### Task to carry out
Check each line below for the word "lattice". Then give only how many lines have it.

═══ Records shown

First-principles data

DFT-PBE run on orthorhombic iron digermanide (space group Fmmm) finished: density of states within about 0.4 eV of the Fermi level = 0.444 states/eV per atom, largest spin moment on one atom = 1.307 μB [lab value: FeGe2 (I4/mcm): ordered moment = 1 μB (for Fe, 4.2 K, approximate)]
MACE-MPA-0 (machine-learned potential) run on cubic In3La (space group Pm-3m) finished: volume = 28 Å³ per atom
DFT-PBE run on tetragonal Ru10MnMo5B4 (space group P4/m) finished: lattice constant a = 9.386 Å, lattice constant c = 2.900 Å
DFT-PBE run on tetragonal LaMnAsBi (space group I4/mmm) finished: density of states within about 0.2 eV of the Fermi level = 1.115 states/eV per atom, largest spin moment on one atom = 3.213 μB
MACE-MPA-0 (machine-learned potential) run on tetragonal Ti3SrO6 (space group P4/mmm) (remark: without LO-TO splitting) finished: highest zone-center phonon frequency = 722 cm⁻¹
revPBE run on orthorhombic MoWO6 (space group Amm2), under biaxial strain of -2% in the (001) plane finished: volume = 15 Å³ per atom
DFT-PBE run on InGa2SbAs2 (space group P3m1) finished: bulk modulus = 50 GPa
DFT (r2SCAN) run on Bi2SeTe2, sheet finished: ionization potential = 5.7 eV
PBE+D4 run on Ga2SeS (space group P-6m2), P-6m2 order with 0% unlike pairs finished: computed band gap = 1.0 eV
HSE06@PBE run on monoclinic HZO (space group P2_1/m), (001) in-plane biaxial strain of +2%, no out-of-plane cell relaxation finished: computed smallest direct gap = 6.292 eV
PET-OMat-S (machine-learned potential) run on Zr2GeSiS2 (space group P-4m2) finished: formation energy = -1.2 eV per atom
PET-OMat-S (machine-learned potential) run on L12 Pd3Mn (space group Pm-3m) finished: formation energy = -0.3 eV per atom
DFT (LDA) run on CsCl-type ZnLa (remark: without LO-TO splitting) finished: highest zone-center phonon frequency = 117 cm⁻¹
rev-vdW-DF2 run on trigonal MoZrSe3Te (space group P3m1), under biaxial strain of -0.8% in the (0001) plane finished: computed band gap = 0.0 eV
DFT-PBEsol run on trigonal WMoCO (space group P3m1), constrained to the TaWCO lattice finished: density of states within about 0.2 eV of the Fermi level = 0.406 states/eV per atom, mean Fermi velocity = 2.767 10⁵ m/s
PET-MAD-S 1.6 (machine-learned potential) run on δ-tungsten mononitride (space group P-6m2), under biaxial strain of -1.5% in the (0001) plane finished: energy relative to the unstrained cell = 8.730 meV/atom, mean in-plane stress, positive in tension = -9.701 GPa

══════
═══ Records shown

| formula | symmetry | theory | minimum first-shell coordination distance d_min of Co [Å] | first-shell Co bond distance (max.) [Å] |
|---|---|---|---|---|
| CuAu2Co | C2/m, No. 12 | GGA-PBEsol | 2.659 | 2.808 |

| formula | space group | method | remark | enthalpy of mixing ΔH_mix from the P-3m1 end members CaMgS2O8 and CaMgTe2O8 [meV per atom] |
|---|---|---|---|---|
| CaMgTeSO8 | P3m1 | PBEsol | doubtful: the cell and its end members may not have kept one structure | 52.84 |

══════
═══ Records shown

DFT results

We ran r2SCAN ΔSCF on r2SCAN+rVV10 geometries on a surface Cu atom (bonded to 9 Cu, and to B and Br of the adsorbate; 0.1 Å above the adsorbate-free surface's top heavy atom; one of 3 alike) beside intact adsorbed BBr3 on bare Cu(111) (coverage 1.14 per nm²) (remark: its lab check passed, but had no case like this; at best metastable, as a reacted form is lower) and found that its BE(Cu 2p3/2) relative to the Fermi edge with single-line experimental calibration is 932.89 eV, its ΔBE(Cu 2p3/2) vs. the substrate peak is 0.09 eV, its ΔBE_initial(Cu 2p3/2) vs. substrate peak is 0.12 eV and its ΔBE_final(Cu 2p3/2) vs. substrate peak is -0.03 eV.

══════

### Answer to this problem
2